### Work request
From the listing below, copy each line where "cubic" occurs.

### Working data

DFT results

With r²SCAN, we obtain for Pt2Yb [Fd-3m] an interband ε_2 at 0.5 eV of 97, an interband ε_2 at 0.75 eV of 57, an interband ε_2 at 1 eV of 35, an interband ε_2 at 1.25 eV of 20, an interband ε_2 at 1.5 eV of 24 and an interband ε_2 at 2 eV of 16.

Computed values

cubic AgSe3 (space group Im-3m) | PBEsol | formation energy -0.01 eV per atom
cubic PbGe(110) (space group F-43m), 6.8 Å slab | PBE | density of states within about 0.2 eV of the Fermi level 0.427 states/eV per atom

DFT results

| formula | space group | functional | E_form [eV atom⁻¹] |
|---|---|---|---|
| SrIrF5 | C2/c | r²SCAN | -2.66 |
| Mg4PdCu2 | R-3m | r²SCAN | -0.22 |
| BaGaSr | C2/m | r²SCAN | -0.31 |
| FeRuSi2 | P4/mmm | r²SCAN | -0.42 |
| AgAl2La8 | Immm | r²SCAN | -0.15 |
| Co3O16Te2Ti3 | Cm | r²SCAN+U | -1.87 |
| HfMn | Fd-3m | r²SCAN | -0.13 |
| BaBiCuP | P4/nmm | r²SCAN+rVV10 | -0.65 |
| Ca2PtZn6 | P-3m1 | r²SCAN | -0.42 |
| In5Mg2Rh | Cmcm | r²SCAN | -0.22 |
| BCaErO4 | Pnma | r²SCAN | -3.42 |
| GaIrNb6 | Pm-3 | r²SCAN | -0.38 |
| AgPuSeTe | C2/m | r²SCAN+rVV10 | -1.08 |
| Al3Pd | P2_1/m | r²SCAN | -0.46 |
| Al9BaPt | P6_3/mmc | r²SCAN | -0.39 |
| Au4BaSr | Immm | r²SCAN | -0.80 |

### Answer below
cubic AgSe3 (space group Im-3m) | PBEsol | formation energy -0.01 eV per atom
cubic PbGe(110) (space group F-43m), 6.8 Å slab | PBE | density of states within about 0.2 eV of the Fermi level 0.427 states/eV per atom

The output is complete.